ASSIGNMENT ->
Scan the entries that follow for the word "structures", then report every line in which it appears.
[[ DATA SUPPLIED open ]]
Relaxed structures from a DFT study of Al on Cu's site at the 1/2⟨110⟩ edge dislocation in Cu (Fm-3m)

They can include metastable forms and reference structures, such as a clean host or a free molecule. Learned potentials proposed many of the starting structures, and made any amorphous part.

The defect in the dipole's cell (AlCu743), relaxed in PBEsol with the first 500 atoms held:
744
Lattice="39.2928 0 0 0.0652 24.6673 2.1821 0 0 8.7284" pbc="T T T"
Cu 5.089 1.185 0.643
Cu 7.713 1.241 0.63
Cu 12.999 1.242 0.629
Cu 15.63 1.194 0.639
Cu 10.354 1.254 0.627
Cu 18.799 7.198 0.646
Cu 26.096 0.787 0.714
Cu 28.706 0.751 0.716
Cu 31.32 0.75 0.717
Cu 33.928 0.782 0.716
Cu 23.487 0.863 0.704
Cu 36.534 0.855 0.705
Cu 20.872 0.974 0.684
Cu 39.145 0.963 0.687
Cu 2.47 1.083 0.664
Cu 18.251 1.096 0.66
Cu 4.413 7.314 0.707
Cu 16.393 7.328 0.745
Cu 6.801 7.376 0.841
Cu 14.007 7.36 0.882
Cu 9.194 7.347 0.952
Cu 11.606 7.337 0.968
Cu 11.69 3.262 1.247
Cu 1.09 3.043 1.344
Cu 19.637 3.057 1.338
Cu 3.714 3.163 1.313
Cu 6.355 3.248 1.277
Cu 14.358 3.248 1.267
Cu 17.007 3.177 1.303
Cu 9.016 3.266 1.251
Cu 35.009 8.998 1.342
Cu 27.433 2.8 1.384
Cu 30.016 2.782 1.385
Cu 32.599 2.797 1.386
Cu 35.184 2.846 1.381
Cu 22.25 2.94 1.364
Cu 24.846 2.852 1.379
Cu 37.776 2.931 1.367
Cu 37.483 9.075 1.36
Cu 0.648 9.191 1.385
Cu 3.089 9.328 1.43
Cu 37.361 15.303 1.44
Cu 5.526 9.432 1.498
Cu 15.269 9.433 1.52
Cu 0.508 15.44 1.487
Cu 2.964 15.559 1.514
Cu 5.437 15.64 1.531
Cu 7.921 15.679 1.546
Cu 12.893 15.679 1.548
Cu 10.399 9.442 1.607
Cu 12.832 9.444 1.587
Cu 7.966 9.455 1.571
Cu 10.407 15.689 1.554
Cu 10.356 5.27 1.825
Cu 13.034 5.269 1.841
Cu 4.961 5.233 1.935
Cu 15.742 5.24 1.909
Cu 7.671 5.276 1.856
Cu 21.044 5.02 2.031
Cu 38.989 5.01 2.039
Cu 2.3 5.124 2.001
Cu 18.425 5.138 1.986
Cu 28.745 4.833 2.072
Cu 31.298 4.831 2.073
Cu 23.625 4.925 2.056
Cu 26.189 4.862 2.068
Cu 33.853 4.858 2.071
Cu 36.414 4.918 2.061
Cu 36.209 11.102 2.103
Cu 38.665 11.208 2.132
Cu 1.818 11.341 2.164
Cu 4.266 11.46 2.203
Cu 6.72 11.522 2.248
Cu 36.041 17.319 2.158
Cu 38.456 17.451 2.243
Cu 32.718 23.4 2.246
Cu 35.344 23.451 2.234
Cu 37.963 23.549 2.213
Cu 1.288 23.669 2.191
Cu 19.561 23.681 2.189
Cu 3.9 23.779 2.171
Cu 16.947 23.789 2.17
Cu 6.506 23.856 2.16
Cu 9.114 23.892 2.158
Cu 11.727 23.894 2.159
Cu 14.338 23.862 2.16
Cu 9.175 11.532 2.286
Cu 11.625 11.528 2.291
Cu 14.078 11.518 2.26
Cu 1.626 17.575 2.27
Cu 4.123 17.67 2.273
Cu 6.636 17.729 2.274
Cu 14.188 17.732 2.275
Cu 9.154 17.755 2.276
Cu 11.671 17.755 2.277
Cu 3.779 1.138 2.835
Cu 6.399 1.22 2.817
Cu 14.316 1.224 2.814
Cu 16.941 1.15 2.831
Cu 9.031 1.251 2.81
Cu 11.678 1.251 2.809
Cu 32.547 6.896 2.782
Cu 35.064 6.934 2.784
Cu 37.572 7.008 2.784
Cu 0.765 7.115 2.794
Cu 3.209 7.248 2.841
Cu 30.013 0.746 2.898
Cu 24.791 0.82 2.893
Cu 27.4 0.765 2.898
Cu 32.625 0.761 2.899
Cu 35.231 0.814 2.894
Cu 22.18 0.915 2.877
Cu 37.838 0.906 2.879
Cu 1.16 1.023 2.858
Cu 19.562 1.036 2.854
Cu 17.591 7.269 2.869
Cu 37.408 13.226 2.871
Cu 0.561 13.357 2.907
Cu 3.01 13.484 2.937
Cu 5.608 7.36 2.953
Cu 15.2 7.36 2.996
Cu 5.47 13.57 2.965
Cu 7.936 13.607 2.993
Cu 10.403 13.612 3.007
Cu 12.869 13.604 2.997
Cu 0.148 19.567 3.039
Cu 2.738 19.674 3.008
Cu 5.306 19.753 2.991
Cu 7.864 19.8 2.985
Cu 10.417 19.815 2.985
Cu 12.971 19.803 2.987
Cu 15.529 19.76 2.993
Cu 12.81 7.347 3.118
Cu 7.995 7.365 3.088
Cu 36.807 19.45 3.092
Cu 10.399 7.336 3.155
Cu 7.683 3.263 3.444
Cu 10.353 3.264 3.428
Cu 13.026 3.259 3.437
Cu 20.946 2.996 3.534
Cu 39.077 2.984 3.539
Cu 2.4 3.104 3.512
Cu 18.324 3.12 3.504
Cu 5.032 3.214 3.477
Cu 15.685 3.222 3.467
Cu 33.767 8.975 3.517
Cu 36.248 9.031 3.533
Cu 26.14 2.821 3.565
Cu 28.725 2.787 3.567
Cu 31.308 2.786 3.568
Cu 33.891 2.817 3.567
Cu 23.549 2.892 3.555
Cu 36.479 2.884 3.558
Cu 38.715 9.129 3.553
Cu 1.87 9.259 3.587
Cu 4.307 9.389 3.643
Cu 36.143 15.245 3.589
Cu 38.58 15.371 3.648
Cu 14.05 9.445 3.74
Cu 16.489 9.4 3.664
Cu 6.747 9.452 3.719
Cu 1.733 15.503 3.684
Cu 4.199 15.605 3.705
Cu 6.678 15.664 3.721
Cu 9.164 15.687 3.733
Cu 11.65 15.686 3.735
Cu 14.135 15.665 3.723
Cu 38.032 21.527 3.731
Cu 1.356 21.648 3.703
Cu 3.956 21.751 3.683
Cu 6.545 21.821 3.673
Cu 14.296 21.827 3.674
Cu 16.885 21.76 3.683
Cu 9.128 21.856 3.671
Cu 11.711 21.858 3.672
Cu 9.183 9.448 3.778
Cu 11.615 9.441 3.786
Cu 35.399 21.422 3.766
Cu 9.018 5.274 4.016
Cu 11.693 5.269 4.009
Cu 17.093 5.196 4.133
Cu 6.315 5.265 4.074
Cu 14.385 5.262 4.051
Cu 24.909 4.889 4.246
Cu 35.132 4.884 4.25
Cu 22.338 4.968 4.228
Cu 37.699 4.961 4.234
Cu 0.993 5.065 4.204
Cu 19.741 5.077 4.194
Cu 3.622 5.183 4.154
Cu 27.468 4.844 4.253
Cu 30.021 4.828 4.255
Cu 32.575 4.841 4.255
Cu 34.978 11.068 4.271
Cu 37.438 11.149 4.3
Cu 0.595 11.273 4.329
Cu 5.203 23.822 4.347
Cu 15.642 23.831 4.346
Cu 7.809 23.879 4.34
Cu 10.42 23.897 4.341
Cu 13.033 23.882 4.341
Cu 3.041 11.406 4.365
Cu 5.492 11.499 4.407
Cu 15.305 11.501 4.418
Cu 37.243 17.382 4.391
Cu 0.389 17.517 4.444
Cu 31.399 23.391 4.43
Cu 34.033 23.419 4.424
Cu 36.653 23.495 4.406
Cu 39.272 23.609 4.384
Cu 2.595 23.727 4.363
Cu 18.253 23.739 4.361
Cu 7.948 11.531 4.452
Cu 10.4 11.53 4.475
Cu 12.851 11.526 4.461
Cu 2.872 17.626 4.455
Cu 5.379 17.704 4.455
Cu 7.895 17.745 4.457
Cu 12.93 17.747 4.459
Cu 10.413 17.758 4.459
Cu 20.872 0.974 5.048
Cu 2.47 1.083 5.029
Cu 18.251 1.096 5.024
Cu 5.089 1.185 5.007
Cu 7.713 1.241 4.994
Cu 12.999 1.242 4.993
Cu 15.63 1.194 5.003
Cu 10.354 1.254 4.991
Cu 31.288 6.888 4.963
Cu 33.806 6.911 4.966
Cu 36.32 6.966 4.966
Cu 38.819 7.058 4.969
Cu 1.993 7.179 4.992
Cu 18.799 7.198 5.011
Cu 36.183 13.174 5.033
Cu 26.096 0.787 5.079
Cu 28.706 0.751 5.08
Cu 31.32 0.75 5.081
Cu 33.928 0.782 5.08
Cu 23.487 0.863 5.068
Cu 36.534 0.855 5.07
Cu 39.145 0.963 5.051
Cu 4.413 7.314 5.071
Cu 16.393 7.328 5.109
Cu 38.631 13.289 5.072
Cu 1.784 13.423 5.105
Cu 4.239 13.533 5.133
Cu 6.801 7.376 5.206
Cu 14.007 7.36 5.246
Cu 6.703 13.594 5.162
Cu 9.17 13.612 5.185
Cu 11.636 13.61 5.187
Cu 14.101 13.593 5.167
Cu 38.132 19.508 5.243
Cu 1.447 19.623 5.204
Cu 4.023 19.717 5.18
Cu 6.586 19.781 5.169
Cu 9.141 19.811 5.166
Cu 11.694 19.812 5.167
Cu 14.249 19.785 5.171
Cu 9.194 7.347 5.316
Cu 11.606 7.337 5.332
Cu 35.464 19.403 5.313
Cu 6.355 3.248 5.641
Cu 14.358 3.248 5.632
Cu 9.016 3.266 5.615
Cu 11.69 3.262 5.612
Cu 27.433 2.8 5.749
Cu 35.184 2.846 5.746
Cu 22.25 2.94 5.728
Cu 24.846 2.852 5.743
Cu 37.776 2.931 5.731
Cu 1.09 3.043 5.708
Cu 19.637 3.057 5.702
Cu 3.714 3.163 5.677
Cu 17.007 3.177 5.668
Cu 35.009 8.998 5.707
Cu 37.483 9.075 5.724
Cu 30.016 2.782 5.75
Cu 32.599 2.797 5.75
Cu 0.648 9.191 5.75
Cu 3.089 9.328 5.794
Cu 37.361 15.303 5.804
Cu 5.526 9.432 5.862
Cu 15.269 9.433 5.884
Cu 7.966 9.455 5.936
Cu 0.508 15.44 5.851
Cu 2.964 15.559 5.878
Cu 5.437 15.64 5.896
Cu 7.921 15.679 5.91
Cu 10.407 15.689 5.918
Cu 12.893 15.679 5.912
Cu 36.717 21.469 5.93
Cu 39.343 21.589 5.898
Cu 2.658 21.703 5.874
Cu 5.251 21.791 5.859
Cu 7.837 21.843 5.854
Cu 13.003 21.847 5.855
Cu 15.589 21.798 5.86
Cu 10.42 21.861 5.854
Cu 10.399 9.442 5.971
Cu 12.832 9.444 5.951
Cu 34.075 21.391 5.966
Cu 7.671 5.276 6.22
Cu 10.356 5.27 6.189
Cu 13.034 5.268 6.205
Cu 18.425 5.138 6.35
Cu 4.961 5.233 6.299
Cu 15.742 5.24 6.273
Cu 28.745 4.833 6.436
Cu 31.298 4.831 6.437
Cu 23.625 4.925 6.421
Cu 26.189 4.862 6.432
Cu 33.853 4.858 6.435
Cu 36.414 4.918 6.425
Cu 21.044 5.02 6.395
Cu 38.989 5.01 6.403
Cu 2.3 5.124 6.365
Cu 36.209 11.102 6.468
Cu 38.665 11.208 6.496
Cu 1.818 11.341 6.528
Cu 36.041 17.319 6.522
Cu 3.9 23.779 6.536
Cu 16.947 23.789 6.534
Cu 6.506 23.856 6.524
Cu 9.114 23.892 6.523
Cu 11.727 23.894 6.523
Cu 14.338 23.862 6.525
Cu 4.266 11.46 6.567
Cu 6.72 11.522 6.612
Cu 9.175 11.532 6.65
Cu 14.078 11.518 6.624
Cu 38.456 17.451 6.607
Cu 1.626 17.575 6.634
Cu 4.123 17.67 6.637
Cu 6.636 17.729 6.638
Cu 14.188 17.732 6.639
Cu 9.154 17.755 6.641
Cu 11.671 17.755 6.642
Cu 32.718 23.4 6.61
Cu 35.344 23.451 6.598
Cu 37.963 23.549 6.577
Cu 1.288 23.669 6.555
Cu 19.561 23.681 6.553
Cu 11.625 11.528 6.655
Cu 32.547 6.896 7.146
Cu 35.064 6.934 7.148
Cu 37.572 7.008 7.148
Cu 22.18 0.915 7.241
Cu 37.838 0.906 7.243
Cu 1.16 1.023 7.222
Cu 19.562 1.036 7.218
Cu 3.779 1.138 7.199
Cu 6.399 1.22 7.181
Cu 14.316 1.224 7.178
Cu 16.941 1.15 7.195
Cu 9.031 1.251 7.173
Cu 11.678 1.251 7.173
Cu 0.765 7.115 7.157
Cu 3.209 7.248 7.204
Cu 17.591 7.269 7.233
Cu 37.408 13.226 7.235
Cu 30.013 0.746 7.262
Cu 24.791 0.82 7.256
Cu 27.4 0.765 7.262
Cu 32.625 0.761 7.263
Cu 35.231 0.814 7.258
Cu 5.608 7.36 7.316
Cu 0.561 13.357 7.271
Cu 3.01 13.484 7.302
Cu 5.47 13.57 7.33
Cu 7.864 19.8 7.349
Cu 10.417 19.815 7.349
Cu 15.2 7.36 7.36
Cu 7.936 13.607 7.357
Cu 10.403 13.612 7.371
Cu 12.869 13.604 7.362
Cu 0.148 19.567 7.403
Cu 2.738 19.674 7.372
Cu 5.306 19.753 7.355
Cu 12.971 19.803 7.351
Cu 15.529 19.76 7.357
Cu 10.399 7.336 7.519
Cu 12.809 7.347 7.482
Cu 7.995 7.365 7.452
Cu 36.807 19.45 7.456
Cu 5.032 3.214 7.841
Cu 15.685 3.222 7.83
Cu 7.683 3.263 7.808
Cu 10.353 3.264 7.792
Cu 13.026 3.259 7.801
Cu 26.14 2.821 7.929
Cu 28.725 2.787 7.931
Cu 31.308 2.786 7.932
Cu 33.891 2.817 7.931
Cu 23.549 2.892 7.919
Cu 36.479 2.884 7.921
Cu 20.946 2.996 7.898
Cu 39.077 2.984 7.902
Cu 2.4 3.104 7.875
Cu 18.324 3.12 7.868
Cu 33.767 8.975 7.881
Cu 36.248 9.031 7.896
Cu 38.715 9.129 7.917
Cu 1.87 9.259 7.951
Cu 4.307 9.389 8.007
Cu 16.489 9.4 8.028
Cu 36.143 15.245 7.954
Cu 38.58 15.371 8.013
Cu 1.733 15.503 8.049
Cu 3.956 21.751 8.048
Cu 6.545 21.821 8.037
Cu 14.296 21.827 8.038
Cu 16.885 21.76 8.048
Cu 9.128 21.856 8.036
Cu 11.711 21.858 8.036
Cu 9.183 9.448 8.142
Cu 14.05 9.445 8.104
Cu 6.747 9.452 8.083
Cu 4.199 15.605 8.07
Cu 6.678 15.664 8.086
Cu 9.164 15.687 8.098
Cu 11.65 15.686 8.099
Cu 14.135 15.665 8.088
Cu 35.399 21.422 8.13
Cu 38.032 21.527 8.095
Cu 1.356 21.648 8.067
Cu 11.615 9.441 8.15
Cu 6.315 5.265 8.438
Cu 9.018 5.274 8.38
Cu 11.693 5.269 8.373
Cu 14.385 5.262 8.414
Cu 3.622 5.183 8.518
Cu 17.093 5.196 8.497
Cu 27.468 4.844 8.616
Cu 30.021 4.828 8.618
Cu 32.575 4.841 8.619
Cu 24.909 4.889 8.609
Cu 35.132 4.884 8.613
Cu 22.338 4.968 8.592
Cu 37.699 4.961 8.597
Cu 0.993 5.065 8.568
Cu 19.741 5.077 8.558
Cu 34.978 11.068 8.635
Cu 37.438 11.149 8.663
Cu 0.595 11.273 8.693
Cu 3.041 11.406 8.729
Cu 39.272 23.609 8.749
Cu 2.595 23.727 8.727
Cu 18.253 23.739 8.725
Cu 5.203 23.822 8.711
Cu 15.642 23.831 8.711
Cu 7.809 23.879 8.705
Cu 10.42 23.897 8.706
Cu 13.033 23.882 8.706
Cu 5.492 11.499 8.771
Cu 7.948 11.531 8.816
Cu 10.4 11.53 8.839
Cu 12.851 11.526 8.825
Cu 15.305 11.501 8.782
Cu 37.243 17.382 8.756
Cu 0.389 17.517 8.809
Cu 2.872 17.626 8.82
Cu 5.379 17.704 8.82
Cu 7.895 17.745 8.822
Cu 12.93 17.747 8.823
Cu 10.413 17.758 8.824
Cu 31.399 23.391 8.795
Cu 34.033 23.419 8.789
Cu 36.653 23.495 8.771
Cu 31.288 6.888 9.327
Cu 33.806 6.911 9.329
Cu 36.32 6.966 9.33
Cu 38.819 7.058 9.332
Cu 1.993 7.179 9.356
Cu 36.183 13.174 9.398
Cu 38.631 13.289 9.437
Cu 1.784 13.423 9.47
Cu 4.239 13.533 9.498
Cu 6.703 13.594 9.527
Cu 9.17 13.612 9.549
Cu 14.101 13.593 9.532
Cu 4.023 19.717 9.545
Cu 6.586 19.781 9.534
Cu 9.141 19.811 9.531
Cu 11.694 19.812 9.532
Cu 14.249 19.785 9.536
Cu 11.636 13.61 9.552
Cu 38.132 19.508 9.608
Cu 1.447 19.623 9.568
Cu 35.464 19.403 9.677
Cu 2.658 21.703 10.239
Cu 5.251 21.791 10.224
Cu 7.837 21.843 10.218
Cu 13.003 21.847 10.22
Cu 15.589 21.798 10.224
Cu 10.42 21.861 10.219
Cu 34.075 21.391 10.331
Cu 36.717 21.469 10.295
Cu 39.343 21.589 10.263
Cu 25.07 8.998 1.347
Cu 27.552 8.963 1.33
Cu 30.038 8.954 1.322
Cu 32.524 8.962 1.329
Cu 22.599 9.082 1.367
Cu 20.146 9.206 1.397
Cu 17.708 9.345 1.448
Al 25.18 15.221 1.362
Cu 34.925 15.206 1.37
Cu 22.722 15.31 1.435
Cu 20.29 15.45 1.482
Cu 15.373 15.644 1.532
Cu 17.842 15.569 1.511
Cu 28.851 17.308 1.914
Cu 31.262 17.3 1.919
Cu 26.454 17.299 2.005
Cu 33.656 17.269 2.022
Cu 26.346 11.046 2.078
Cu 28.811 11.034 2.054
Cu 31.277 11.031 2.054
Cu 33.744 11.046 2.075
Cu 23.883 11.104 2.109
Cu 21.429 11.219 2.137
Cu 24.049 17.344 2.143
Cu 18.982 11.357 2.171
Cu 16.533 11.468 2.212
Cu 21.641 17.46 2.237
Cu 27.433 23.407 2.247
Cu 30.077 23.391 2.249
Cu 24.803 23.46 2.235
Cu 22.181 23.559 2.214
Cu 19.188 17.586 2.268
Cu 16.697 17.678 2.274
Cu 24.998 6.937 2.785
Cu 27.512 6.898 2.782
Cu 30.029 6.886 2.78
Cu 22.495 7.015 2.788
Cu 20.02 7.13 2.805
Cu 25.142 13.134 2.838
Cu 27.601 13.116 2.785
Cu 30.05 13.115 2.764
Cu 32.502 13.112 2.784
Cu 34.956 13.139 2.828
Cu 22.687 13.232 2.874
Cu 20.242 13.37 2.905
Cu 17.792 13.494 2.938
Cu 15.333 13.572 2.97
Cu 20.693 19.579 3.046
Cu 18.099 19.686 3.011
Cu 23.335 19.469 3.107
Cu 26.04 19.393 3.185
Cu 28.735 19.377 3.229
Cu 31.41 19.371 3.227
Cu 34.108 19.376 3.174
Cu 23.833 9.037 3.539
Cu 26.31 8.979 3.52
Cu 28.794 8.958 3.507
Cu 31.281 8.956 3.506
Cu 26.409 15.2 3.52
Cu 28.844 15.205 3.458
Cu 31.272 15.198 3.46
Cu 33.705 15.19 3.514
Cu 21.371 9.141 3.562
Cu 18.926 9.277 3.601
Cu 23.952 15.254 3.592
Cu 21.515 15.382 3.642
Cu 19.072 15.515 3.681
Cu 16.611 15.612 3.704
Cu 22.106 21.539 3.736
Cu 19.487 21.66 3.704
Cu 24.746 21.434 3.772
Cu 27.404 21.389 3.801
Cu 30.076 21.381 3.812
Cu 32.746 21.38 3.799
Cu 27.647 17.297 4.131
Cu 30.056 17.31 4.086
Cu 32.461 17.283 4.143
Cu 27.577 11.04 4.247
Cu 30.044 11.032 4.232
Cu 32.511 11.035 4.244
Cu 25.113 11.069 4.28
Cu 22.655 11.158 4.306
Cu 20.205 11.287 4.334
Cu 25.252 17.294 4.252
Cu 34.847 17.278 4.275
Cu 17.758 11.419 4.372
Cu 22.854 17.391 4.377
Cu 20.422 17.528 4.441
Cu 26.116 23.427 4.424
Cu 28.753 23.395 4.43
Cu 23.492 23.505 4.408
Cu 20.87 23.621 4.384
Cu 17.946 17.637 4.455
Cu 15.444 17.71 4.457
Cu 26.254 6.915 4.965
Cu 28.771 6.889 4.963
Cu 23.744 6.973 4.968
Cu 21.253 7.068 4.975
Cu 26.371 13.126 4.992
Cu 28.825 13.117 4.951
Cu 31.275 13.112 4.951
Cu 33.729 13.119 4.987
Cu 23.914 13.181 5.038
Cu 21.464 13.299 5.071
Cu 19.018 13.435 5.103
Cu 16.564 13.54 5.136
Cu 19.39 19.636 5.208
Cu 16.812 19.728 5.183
[[ DATA SUPPLIED closed ]]
YOUR RESPONSE ->
Relaxed structures from a DFT study of Al on Cu's site at the 1/2⟨110⟩ edge dislocation in Cu (Fm-3m)
They can include metastable forms and reference structures, such as a clean host or a free molecule. Learned potentials proposed many of the starting structures, and made any amorphous part.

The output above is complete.